Return the lines from the line containing "the CaO(100)/Ca2Si(011) interface?" through the last line of the material below, exactly as they appear and with no others.
══ AVAILABLE DATA ══
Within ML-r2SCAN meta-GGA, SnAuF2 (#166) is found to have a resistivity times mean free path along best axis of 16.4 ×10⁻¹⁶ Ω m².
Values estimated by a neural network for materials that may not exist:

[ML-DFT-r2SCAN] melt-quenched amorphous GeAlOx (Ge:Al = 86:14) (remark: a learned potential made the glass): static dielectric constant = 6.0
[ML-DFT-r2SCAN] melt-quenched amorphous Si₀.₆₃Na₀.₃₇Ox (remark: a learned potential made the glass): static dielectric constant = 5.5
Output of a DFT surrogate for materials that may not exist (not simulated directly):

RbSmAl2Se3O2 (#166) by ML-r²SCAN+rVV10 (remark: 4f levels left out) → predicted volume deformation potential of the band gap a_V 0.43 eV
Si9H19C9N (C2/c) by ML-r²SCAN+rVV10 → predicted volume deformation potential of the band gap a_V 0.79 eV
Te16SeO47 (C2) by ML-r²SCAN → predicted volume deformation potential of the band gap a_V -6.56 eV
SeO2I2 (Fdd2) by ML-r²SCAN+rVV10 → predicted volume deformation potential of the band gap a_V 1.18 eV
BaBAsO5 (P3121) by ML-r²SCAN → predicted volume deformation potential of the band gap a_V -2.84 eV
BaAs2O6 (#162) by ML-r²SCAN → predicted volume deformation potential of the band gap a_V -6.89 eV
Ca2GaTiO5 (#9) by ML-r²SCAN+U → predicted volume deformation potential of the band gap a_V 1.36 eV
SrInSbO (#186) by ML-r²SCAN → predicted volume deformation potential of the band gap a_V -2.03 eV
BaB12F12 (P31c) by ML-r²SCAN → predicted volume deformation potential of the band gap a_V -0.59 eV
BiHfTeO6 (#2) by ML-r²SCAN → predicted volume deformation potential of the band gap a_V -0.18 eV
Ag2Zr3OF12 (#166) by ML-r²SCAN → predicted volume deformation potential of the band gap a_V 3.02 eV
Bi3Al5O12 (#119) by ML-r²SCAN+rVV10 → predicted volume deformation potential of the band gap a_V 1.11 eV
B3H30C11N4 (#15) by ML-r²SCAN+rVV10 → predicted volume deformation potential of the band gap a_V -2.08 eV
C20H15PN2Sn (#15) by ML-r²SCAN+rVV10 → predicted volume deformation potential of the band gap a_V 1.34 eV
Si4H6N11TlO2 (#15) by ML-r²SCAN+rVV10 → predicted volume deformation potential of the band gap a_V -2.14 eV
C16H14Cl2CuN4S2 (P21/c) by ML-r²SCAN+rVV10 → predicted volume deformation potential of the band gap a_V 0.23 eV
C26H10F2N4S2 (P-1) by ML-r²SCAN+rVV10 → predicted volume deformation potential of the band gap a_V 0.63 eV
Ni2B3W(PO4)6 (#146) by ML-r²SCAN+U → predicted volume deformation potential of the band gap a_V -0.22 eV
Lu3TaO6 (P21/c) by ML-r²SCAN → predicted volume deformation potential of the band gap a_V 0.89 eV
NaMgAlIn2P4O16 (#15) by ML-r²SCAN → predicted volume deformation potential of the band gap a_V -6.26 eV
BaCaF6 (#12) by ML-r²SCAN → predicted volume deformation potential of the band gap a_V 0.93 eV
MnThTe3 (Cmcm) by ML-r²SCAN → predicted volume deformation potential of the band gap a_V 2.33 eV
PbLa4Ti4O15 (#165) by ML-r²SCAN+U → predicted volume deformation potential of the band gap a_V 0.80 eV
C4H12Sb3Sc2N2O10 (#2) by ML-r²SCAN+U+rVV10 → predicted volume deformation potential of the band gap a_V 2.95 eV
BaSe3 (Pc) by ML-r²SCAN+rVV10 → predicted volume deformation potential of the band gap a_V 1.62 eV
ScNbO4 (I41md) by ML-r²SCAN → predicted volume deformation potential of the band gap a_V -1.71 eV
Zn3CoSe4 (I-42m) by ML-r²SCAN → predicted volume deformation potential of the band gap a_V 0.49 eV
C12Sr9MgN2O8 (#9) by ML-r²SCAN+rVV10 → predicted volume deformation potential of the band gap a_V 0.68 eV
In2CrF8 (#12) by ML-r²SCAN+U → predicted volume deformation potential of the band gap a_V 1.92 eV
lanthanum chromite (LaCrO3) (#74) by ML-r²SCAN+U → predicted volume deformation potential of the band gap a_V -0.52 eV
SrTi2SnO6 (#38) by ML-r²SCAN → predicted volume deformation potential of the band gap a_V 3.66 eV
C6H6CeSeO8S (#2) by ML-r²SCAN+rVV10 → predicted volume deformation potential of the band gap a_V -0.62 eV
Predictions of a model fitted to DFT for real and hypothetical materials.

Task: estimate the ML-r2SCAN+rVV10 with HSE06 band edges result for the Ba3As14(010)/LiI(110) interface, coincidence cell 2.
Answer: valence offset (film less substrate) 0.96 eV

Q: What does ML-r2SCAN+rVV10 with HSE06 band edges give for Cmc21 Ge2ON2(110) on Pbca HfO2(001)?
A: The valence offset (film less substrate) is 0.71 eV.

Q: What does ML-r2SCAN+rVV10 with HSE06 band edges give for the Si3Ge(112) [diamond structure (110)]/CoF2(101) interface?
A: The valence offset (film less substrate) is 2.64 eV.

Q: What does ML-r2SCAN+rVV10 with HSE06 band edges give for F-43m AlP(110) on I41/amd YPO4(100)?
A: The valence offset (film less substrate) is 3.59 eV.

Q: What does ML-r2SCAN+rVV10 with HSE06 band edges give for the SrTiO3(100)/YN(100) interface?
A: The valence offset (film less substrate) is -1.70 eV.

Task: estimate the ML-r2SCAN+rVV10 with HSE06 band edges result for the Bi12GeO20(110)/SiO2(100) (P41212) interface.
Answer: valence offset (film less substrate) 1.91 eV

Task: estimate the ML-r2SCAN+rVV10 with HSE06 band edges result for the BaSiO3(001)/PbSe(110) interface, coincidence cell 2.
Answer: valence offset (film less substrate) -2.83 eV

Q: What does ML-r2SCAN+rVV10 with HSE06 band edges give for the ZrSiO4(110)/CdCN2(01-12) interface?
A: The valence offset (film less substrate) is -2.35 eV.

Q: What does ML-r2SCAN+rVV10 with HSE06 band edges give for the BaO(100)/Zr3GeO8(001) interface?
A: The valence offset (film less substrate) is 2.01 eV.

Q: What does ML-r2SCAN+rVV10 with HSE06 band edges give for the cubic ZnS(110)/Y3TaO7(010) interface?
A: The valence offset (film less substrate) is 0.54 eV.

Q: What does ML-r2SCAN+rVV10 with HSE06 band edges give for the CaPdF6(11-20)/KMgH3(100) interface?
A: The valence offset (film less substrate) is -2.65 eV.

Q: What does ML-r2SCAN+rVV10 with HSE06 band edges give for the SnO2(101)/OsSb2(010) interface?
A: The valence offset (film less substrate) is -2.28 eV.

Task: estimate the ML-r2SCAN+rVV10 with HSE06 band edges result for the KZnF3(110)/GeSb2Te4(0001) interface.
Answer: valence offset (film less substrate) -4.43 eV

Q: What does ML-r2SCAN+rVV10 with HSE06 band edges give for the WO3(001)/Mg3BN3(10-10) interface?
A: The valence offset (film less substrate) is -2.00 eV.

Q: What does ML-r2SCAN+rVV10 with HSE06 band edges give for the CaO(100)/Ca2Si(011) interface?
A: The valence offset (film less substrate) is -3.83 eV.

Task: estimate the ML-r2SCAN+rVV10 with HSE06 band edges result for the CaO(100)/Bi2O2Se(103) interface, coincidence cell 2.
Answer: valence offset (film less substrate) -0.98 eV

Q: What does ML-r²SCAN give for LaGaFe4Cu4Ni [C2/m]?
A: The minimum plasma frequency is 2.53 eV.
═══
- THE COMPLETED TASK
Q: What does ML-r2SCAN+rVV10 with HSE06 band edges give for the CaO(100)/Ca2Si(011) interface?
A: The valence offset (film less substrate) is -3.83 eV.

Task: estimate the ML-r2SCAN+rVV10 with HSE06 band edges result for the CaO(100)/Bi2O2Se(103) interface, coincidence cell 2.
Answer: valence offset (film less substrate) -0.98 eV

Q: What does ML-r²SCAN give for LaGaFe4Cu4Ni [C2/m]?
A: The minimum plasma frequency is 2.53 eV.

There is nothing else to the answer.